What you should do —
Give the number of lines in the following entries that contain the word "slab", with nothing added.

Dataset —
Relaxed surfaces of BaGe2O5 (Cmce)

Miller indices refer to the conventional cell with roughly a = 5.6 Å, b = 10.0 Å, c = 14.6 Å. A slab's termination, or an adsorbate's site, needn't be the most stable one. Unless it was free, the lattice is the bulk crystal's, which may come from another functional.

A (001) slab (4 Ba, 8 Ge and 20 O atoms), relaxed in r2SCAN+rVV10:
32
Lattice="5.5326 0 0 2.7663 4.921 0 0 0 27.747" pbc="T T F"
Ba 5.533 1.634 8.029
O 4.124 4.074 8.079
O 6.942 4.074 8.079
O 2.766 1.663 8.172
Ge 5.533 4.909 8.779
Ge 2.766 3.264 9.284
O 2.766 4.889 10.155
O 4.152 2.522 10.292
O 6.913 2.522 10.292
O 5.533 4.9 10.511
Ge 5.533 3.241 11.288
Ge 2.766 4.884 11.882
O 5.533 1.66 12.446
O 4.182 4.029 12.56
O 6.884 4.029 12.56
Ba 2.766 1.612 12.727
Ba 5.533 3.309 15.02
O 1.415 0.892 15.187
O 4.117 0.892 15.187
O 2.766 3.261 15.301
Ge 5.533 0.037 15.865
Ge 2.766 1.68 16.459
O 2.766 0.021 17.236
O 1.386 2.399 17.455
O 4.146 2.399 17.455
O 5.533 0.032 17.592
Ge 5.533 1.657 18.463
Ge 2.766 0.012 18.968
O 5.533 3.258 19.575
O 1.357 0.847 19.668
O 4.175 0.847 19.668
Ba 2.766 3.287 19.718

Worked solution —
2